### ACTIVITY:
Your answer should consist of the lines holding "transport", copied from the material below.

### EXCERPTED DATA:
.....

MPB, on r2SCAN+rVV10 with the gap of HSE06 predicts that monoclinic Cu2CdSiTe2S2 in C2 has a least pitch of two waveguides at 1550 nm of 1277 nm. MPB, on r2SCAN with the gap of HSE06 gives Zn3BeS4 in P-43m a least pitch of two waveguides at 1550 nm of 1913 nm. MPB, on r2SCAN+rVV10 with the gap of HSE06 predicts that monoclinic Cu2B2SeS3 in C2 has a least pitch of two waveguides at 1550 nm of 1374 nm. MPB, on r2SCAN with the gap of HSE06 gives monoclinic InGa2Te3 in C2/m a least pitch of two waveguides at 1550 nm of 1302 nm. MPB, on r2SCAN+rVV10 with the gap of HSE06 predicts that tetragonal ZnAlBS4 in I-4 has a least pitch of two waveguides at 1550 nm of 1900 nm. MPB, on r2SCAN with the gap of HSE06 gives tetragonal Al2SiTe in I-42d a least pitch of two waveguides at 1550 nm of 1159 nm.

.....

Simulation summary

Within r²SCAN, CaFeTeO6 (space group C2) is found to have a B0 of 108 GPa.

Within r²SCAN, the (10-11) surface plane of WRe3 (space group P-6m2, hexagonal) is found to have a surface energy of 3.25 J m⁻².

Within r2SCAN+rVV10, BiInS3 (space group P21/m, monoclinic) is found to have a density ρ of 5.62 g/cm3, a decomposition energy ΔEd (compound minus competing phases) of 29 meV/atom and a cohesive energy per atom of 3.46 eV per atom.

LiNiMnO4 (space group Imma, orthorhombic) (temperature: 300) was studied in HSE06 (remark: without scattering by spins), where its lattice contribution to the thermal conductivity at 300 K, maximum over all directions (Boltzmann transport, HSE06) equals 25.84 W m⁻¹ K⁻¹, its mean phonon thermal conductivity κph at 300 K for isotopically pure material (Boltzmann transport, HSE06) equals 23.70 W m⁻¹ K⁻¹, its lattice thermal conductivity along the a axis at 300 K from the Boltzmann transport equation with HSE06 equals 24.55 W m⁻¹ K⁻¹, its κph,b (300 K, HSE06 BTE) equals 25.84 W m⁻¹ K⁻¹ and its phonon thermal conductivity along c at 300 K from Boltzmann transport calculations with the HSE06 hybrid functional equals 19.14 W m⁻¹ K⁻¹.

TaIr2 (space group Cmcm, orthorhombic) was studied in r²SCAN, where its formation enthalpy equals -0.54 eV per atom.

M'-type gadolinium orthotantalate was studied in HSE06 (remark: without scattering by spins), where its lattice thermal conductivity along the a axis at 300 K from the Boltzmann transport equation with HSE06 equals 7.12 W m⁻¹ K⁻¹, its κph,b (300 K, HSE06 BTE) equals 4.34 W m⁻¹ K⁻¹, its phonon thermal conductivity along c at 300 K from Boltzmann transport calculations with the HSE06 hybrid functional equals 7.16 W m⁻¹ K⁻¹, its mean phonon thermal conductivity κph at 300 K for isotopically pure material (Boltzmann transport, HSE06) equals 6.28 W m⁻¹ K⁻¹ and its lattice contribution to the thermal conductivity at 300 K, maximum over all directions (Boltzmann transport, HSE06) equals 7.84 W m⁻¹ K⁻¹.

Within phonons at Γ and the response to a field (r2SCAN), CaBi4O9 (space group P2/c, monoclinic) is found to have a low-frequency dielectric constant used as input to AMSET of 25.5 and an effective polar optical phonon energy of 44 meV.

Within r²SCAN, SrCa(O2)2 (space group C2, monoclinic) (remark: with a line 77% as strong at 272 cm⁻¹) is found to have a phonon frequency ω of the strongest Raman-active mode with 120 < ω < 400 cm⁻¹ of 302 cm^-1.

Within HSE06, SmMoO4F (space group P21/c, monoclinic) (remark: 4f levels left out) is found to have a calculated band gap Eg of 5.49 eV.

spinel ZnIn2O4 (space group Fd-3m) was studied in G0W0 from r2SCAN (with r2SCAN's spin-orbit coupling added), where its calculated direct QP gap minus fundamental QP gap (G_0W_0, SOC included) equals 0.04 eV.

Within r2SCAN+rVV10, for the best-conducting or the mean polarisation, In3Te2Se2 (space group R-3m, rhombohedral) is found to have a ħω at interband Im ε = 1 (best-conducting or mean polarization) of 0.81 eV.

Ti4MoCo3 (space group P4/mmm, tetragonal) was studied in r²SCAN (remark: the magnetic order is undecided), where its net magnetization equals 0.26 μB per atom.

.....

### SOLUTION TO THIS TASK:
LiNiMnO4 (space group Imma, orthorhombic) (temperature: 300) was studied in HSE06 (remark: without scattering by spins), where its lattice contribution to the thermal conductivity at 300 K, maximum over all directions (Boltzmann transport, HSE06) equals 25.84 W m⁻¹ K⁻¹, its mean phonon thermal conductivity κph at 300 K for isotopically pure material (Boltzmann transport, HSE06) equals 23.70 W m⁻¹ K⁻¹, its lattice thermal conductivity along the a axis at 300 K from the Boltzmann transport equation with HSE06 equals 24.55 W m⁻¹ K⁻¹, its κph,b (300 K, HSE06 BTE) equals 25.84 W m⁻¹ K⁻¹ and its phonon thermal conductivity along c at 300 K from Boltzmann transport calculations with the HSE06 hybrid functional equals 19.14 W m⁻¹ K⁻¹.
M'-type gadolinium orthotantalate was studied in HSE06 (remark: without scattering by spins), where its lattice thermal conductivity along the a axis at 300 K from the Boltzmann transport equation with HSE06 equals 7.12 W m⁻¹ K⁻¹, its κph,b (300 K, HSE06 BTE) equals 4.34 W m⁻¹ K⁻¹, its phonon thermal conductivity along c at 300 K from Boltzmann transport calculations with the HSE06 hybrid functional equals 7.16 W m⁻¹ K⁻¹, its mean phonon thermal conductivity κph at 300 K for isotopically pure material (Boltzmann transport, HSE06) equals 6.28 W m⁻¹ K⁻¹ and its lattice contribution to the thermal conductivity at 300 K, maximum over all directions (Boltzmann transport, HSE06) equals 7.84 W m⁻¹ K⁻¹.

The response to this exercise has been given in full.